> [Description of the task]: Once the line with "As -1.277 0 21.198" is found in the entries below, repeat it and each following line exactly, up to and including the line with "Sr 0 5.413 25.804". Add no other lines.

> [Records to process]:
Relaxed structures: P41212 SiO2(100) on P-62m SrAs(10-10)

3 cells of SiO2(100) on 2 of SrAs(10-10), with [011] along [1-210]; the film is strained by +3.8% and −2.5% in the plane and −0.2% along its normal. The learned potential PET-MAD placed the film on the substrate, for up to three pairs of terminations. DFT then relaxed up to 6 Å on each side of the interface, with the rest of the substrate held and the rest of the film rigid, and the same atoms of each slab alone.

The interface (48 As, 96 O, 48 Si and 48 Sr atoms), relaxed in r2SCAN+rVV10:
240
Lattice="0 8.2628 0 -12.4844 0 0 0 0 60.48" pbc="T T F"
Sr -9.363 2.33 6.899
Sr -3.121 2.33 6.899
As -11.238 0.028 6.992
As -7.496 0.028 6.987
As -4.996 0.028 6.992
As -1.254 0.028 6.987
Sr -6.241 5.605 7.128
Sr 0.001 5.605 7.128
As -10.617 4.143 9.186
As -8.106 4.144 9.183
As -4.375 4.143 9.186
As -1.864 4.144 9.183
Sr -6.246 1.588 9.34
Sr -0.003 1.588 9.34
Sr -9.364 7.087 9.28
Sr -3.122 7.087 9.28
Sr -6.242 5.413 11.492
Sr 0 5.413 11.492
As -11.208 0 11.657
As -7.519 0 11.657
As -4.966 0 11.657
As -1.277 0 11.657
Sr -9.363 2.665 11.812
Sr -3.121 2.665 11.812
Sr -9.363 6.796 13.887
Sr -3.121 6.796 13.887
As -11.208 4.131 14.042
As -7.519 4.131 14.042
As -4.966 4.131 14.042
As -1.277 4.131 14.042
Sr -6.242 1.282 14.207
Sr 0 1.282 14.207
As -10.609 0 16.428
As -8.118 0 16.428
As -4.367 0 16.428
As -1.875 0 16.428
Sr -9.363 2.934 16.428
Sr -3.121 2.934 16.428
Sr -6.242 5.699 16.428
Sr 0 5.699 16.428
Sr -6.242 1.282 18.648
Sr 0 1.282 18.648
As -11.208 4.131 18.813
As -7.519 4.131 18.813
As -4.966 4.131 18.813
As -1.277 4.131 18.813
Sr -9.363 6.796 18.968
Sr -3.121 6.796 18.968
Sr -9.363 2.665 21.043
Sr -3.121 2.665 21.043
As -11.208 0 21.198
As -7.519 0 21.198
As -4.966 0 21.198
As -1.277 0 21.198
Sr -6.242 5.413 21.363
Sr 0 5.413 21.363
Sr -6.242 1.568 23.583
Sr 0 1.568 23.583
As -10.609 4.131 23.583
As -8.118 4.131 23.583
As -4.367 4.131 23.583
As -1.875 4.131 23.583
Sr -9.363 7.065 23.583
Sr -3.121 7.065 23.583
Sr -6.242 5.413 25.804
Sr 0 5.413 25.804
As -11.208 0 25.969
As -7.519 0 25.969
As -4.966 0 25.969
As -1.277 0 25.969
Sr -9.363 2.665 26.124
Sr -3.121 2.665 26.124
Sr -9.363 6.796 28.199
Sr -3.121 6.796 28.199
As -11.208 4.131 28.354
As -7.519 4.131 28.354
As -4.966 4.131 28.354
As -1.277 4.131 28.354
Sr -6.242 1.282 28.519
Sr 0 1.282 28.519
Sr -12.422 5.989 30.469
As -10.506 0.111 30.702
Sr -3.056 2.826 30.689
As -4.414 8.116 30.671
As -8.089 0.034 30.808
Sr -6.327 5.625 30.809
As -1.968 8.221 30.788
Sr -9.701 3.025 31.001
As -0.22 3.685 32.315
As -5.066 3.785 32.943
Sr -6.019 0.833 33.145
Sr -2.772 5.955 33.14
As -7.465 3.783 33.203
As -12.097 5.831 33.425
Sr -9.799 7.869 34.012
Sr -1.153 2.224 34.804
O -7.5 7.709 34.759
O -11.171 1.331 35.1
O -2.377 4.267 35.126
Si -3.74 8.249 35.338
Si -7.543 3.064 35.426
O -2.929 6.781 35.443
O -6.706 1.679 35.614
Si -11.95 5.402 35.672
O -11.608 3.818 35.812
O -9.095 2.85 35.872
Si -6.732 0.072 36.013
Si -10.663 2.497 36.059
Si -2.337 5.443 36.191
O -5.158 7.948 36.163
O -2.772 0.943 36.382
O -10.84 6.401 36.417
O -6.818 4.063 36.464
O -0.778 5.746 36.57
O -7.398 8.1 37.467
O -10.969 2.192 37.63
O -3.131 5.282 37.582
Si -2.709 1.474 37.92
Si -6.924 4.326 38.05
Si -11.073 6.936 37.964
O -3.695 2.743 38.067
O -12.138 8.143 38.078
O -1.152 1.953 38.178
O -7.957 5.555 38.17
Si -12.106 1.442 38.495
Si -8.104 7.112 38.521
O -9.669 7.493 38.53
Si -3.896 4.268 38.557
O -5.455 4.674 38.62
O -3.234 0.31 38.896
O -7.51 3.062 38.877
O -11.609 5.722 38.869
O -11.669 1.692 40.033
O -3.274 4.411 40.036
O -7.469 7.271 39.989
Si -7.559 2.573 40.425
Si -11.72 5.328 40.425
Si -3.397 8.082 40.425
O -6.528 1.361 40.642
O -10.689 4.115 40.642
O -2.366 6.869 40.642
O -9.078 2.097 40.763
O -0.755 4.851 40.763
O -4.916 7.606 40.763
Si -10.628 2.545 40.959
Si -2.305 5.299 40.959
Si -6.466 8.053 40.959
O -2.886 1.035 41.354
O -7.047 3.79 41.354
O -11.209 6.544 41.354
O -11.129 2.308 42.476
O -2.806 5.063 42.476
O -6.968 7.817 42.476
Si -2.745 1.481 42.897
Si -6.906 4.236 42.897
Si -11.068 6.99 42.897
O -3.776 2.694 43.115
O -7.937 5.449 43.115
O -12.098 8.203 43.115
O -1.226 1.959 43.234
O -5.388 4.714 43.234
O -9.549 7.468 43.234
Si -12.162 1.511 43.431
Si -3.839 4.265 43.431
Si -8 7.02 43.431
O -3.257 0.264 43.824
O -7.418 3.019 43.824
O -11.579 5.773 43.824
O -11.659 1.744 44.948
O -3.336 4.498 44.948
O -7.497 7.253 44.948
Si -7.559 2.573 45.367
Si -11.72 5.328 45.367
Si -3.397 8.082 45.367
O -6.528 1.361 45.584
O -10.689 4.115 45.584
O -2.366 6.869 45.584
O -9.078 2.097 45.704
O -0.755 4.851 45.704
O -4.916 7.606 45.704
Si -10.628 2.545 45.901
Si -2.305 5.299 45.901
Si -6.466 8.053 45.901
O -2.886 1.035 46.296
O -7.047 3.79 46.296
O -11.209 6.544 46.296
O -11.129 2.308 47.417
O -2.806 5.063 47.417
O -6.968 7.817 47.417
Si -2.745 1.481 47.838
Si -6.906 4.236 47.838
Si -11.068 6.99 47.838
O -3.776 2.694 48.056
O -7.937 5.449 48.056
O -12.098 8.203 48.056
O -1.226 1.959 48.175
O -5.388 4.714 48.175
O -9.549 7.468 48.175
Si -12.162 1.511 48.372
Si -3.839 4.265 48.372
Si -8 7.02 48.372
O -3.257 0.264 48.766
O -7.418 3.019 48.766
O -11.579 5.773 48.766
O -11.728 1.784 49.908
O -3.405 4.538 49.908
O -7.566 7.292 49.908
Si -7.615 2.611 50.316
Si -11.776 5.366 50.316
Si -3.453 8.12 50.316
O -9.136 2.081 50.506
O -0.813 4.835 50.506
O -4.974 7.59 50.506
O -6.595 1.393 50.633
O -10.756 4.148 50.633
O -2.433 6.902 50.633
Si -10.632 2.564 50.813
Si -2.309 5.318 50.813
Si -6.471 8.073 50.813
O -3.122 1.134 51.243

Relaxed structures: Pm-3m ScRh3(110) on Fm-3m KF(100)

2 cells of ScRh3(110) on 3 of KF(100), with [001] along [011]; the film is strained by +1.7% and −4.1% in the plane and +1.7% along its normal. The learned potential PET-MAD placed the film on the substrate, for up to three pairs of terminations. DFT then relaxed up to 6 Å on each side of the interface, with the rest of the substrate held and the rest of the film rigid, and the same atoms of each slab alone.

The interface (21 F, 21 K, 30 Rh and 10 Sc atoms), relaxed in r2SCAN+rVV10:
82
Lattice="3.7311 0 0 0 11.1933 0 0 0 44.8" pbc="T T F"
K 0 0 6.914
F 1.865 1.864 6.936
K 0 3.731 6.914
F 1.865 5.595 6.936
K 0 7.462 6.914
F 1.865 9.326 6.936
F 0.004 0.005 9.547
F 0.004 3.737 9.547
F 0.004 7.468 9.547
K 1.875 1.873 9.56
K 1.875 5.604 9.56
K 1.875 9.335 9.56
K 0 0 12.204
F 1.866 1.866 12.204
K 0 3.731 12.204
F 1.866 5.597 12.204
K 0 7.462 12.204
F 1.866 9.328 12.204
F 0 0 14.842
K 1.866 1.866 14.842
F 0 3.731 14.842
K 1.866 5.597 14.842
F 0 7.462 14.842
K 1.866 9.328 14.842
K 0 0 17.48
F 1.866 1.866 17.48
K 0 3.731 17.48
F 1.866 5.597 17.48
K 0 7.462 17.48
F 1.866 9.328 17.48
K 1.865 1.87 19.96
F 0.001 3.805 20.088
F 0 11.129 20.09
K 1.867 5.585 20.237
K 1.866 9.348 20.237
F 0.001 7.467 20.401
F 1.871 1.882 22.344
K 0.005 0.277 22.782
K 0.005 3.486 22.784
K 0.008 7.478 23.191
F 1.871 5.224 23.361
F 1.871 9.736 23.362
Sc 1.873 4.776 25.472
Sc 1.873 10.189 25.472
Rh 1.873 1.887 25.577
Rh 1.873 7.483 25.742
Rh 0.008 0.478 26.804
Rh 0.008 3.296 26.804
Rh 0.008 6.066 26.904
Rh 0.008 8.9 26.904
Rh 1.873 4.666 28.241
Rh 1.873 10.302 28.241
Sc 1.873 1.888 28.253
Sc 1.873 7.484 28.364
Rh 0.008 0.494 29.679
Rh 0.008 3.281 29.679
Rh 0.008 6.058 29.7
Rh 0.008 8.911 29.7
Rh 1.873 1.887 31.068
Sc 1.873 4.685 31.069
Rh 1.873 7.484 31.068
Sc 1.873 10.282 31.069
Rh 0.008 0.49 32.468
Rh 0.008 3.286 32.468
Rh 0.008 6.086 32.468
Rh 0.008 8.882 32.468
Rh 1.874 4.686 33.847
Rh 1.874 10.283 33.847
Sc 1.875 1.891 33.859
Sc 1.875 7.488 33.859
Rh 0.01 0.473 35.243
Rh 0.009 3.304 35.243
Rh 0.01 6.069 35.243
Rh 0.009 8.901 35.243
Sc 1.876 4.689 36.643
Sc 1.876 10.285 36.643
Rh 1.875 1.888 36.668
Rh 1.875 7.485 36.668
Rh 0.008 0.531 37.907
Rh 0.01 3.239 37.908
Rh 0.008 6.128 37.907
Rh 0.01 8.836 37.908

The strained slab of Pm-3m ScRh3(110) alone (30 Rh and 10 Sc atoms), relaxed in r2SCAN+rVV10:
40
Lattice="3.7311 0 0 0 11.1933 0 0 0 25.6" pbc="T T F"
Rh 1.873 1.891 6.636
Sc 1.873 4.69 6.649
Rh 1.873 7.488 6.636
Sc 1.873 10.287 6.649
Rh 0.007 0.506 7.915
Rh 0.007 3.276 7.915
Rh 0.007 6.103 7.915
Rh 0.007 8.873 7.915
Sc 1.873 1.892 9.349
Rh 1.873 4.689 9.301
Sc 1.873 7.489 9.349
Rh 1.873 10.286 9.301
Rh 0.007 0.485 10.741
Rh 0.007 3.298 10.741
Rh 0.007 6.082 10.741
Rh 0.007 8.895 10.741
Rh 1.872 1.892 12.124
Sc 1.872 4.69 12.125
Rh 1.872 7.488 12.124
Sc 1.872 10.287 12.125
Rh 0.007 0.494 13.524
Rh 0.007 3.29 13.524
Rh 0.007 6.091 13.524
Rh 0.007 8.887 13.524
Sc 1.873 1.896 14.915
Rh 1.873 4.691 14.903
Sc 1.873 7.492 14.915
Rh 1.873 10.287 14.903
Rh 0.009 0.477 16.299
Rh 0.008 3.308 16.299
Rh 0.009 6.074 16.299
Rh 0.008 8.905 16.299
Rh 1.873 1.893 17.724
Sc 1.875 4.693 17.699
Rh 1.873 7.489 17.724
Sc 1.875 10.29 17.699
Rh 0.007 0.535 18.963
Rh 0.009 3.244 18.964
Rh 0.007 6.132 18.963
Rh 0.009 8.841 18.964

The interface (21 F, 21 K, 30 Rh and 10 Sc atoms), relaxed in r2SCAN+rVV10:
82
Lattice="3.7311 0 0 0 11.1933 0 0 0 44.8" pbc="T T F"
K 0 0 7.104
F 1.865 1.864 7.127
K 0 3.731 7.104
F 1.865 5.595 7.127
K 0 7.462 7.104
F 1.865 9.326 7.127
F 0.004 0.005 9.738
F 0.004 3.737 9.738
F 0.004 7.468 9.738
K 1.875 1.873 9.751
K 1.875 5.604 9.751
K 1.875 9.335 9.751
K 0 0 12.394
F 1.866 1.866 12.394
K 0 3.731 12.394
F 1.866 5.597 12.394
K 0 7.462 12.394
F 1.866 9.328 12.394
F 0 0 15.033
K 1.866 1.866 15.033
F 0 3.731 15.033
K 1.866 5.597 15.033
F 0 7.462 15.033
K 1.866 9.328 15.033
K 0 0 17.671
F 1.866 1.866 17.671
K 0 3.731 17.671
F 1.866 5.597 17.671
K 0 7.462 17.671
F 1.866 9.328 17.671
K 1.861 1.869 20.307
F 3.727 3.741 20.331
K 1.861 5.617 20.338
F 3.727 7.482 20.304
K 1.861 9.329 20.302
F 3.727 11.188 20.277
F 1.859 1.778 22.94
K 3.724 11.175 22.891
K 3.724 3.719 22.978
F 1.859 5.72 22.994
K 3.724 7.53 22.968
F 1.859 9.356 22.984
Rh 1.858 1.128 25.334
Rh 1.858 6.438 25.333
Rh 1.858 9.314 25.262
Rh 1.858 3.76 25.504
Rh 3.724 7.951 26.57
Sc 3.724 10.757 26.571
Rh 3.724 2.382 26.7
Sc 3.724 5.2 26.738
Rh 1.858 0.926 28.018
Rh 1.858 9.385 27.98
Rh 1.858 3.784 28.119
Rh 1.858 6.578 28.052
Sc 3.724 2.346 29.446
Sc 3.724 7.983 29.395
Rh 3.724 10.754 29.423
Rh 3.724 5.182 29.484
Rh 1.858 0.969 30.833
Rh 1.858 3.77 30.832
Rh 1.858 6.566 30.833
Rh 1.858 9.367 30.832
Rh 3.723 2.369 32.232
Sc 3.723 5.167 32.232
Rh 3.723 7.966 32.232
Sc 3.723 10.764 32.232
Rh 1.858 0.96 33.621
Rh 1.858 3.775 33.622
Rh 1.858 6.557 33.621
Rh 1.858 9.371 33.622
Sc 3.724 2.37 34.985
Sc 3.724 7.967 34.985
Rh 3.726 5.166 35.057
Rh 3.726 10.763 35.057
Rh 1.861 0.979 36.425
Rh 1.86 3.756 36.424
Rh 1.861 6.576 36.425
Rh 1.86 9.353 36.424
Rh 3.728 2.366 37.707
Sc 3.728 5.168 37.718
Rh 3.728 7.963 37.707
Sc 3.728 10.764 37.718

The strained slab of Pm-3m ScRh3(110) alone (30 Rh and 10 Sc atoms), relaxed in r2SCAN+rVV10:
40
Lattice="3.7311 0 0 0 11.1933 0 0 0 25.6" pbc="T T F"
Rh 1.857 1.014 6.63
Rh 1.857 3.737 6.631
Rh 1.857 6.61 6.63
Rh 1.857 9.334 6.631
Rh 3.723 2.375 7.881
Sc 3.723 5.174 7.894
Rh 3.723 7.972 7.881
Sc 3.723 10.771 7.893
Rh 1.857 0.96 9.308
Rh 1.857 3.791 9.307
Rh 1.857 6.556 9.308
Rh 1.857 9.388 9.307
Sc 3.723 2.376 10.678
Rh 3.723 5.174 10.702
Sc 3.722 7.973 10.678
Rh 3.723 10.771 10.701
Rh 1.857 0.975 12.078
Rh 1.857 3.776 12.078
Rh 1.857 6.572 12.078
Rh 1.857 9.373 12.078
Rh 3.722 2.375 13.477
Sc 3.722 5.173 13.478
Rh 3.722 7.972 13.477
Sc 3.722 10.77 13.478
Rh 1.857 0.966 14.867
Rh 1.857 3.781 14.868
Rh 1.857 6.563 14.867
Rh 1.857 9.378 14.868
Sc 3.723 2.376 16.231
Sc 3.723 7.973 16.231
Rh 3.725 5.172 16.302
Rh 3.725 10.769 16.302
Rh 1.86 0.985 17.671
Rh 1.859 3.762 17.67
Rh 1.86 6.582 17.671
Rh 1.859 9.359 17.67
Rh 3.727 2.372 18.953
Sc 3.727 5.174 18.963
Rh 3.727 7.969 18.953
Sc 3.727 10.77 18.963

> [Written answer]:
As -1.277 0 21.198
Sr -6.242 5.413 21.363
Sr 0 5.413 21.363
Sr -6.242 1.568 23.583
Sr 0 1.568 23.583
As -10.609 4.131 23.583
As -8.118 4.131 23.583
As -4.367 4.131 23.583
As -1.875 4.131 23.583
Sr -9.363 7.065 23.583
Sr -3.121 7.065 23.583
Sr -6.242 5.413 25.804
Sr 0 5.413 25.804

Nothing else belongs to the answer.